| To do |
Go through the entries below and print each one exactly.

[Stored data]
------------

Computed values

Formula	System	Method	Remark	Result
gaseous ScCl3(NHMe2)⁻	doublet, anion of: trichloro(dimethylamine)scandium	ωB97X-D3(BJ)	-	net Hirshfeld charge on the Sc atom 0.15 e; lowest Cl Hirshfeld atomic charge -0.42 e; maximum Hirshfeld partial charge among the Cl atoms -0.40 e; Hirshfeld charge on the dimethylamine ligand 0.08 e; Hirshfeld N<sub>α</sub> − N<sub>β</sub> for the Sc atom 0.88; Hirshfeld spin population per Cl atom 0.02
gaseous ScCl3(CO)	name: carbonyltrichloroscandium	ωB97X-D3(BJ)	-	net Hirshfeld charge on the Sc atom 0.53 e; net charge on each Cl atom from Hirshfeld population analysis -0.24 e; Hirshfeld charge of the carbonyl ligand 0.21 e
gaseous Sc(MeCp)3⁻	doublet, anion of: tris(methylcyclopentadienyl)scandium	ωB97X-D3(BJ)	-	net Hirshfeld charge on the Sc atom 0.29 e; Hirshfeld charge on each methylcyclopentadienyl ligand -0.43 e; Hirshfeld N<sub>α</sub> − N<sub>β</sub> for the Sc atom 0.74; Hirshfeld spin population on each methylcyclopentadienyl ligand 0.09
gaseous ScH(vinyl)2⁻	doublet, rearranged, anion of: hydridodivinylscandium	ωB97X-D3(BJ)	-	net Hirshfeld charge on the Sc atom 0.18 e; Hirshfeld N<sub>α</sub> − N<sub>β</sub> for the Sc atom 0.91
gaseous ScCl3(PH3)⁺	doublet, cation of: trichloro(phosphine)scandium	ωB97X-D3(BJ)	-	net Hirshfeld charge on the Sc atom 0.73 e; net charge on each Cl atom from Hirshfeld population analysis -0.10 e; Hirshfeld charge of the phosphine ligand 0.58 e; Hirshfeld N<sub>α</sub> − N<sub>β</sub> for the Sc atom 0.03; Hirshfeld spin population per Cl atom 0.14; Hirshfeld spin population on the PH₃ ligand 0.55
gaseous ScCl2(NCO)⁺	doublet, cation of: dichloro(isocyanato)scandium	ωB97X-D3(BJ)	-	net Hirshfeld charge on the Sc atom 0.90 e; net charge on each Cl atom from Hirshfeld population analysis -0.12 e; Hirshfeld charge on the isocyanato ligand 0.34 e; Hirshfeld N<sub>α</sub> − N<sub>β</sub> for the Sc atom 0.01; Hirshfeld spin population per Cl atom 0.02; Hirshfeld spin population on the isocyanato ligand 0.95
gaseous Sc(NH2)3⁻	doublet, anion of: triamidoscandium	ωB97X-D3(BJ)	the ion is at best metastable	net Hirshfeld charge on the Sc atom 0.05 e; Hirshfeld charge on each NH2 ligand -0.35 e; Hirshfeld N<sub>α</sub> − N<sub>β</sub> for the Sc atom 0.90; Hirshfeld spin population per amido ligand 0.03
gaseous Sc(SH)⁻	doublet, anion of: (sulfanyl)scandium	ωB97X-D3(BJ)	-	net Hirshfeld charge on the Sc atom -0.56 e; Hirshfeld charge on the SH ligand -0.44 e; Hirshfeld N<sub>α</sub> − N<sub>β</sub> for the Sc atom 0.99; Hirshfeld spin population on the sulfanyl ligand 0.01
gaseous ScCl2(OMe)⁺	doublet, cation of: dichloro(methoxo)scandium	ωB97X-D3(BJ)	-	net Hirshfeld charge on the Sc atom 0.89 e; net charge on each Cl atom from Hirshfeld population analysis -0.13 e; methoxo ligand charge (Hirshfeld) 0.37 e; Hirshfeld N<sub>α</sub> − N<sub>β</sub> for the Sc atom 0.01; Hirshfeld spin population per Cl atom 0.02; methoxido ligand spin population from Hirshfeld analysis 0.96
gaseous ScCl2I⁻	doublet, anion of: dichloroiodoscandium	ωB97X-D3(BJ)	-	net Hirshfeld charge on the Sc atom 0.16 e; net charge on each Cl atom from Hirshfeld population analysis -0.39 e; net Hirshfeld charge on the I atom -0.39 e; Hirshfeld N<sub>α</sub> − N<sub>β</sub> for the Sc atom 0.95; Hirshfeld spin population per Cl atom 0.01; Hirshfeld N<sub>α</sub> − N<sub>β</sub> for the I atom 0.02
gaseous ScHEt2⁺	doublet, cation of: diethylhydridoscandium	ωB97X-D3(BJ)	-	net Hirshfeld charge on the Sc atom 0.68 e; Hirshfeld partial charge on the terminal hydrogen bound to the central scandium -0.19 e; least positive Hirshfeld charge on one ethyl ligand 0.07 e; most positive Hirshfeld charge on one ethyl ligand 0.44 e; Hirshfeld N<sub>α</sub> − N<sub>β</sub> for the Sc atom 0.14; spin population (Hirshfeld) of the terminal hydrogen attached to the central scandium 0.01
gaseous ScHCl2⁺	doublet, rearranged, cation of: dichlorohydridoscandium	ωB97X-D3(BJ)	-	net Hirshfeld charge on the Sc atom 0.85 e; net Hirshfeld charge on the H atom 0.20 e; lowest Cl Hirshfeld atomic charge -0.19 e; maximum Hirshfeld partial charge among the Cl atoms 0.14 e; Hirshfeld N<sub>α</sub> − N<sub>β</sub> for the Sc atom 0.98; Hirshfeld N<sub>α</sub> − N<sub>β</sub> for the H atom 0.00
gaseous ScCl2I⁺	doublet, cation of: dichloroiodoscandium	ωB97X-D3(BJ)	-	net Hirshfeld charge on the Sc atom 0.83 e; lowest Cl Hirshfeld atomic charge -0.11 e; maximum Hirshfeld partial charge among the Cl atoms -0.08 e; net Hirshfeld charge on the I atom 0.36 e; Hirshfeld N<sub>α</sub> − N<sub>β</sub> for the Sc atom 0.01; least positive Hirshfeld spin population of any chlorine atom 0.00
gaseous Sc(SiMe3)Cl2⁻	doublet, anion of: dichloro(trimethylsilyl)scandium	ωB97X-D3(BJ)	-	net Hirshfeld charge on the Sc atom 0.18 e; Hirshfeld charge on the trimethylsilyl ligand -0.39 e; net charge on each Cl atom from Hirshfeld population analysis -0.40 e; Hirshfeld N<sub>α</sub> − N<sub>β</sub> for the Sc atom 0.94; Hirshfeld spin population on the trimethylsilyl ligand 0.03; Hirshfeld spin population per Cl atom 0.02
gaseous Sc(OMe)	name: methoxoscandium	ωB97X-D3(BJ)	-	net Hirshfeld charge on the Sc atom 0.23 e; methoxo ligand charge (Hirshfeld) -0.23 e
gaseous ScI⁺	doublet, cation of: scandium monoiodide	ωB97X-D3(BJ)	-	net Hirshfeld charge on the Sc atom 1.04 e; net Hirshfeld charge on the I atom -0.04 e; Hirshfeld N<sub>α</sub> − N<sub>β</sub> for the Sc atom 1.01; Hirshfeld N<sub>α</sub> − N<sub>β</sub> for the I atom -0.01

------------

| Result of this task |
Computed values

Formula	System	Method	Remark	Result
gaseous ScCl3(NHMe2)⁻	doublet, anion of: trichloro(dimethylamine)scandium	ωB97X-D3(BJ)	-	net Hirshfeld charge on the Sc atom 0.15 e; lowest Cl Hirshfeld atomic charge -0.42 e; maximum Hirshfeld partial charge among the Cl atoms -0.40 e; Hirshfeld charge on the dimethylamine ligand 0.08 e; Hirshfeld N<sub>α</sub> − N<sub>β</sub> for the Sc atom 0.88; Hirshfeld spin population per Cl atom 0.02
gaseous ScCl3(CO)	name: carbonyltrichloroscandium	ωB97X-D3(BJ)	-	net Hirshfeld charge on the Sc atom 0.53 e; net charge on each Cl atom from Hirshfeld population analysis -0.24 e; Hirshfeld charge of the carbonyl ligand 0.21 e
gaseous Sc(MeCp)3⁻	doublet, anion of: tris(methylcyclopentadienyl)scandium	ωB97X-D3(BJ)	-	net Hirshfeld charge on the Sc atom 0.29 e; Hirshfeld charge on each methylcyclopentadienyl ligand -0.43 e; Hirshfeld N<sub>α</sub> − N<sub>β</sub> for the Sc atom 0.74; Hirshfeld spin population on each methylcyclopentadienyl ligand 0.09
gaseous ScH(vinyl)2⁻	doublet, rearranged, anion of: hydridodivinylscandium	ωB97X-D3(BJ)	-	net Hirshfeld charge on the Sc atom 0.18 e; Hirshfeld N<sub>α</sub> − N<sub>β</sub> for the Sc atom 0.91
gaseous ScCl3(PH3)⁺	doublet, cation of: trichloro(phosphine)scandium	ωB97X-D3(BJ)	-	net Hirshfeld charge on the Sc atom 0.73 e; net charge on each Cl atom from Hirshfeld population analysis -0.10 e; Hirshfeld charge of the phosphine ligand 0.58 e; Hirshfeld N<sub>α</sub> − N<sub>β</sub> for the Sc atom 0.03; Hirshfeld spin population per Cl atom 0.14; Hirshfeld spin population on the PH₃ ligand 0.55
gaseous ScCl2(NCO)⁺	doublet, cation of: dichloro(isocyanato)scandium	ωB97X-D3(BJ)	-	net Hirshfeld charge on the Sc atom 0.90 e; net charge on each Cl atom from Hirshfeld population analysis -0.12 e; Hirshfeld charge on the isocyanato ligand 0.34 e; Hirshfeld N<sub>α</sub> − N<sub>β</sub> for the Sc atom 0.01; Hirshfeld spin population per Cl atom 0.02; Hirshfeld spin population on the isocyanato ligand 0.95
gaseous Sc(NH2)3⁻	doublet, anion of: triamidoscandium	ωB97X-D3(BJ)	the ion is at best metastable	net Hirshfeld charge on the Sc atom 0.05 e; Hirshfeld charge on each NH2 ligand -0.35 e; Hirshfeld N<sub>α</sub> − N<sub>β</sub> for the Sc atom 0.90; Hirshfeld spin population per amido ligand 0.03
gaseous Sc(SH)⁻	doublet, anion of: (sulfanyl)scandium	ωB97X-D3(BJ)	-	net Hirshfeld charge on the Sc atom -0.56 e; Hirshfeld charge on the SH ligand -0.44 e; Hirshfeld N<sub>α</sub> − N<sub>β</sub> for the Sc atom 0.99; Hirshfeld spin population on the sulfanyl ligand 0.01
gaseous ScCl2(OMe)⁺	doublet, cation of: dichloro(methoxo)scandium	ωB97X-D3(BJ)	-	net Hirshfeld charge on the Sc atom 0.89 e; net charge on each Cl atom from Hirshfeld population analysis -0.13 e; methoxo ligand charge (Hirshfeld) 0.37 e; Hirshfeld N<sub>α</sub> − N<sub>β</sub> for the Sc atom 0.01; Hirshfeld spin population per Cl atom 0.02; methoxido ligand spin population from Hirshfeld analysis 0.96
gaseous ScCl2I⁻	doublet, anion of: dichloroiodoscandium	ωB97X-D3(BJ)	-	net Hirshfeld charge on the Sc atom 0.16 e; net charge on each Cl atom from Hirshfeld population analysis -0.39 e; net Hirshfeld charge on the I atom -0.39 e; Hirshfeld N<sub>α</sub> − N<sub>β</sub> for the Sc atom 0.95; Hirshfeld spin population per Cl atom 0.01; Hirshfeld N<sub>α</sub> − N<sub>β</sub> for the I atom 0.02
gaseous ScHEt2⁺	doublet, cation of: diethylhydridoscandium	ωB97X-D3(BJ)	-	net Hirshfeld charge on the Sc atom 0.68 e; Hirshfeld partial charge on the terminal hydrogen bound to the central scandium -0.19 e; least positive Hirshfeld charge on one ethyl ligand 0.07 e; most positive Hirshfeld charge on one ethyl ligand 0.44 e; Hirshfeld N<sub>α</sub> − N<sub>β</sub> for the Sc atom 0.14; spin population (Hirshfeld) of the terminal hydrogen attached to the central scandium 0.01
gaseous ScHCl2⁺	doublet, rearranged, cation of: dichlorohydridoscandium	ωB97X-D3(BJ)	-	net Hirshfeld charge on the Sc atom 0.85 e; net Hirshfeld charge on the H atom 0.20 e; lowest Cl Hirshfeld atomic charge -0.19 e; maximum Hirshfeld partial charge among the Cl atoms 0.14 e; Hirshfeld N<sub>α</sub> − N<sub>β</sub> for the Sc atom 0.98; Hirshfeld N<sub>α</sub> − N<sub>β</sub> for the H atom 0.00
gaseous ScCl2I⁺	doublet, cation of: dichloroiodoscandium	ωB97X-D3(BJ)	-	net Hirshfeld charge on the Sc atom 0.83 e; lowest Cl Hirshfeld atomic charge -0.11 e; maximum Hirshfeld partial charge among the Cl atoms -0.08 e; net Hirshfeld charge on the I atom 0.36 e; Hirshfeld N<sub>α</sub> − N<sub>β</sub> for the Sc atom 0.01; least positive Hirshfeld spin population of any chlorine atom 0.00
gaseous Sc(SiMe3)Cl2⁻	doublet, anion of: dichloro(trimethylsilyl)scandium	ωB97X-D3(BJ)	-	net Hirshfeld charge on the Sc atom 0.18 e; Hirshfeld charge on the trimethylsilyl ligand -0.39 e; net charge on each Cl atom from Hirshfeld population analysis -0.40 e; Hirshfeld N<sub>α</sub> − N<sub>β</sub> for the Sc atom 0.94; Hirshfeld spin population on the trimethylsilyl ligand 0.03; Hirshfeld spin population per Cl atom 0.02
gaseous Sc(OMe)	name: methoxoscandium	ωB97X-D3(BJ)	-	net Hirshfeld charge on the Sc atom 0.23 e; methoxo ligand charge (Hirshfeld) -0.23 e
gaseous ScI⁺	doublet, cation of: scandium monoiodide	ωB97X-D3(BJ)	-	net Hirshfeld charge on the Sc atom 1.04 e; net Hirshfeld charge on the I atom -0.04 e; Hirshfeld N<sub>α</sub> − N<sub>β</sub> for the Sc atom 1.01; Hirshfeld N<sub>α</sub> − N<sub>β</sub> for the I atom -0.01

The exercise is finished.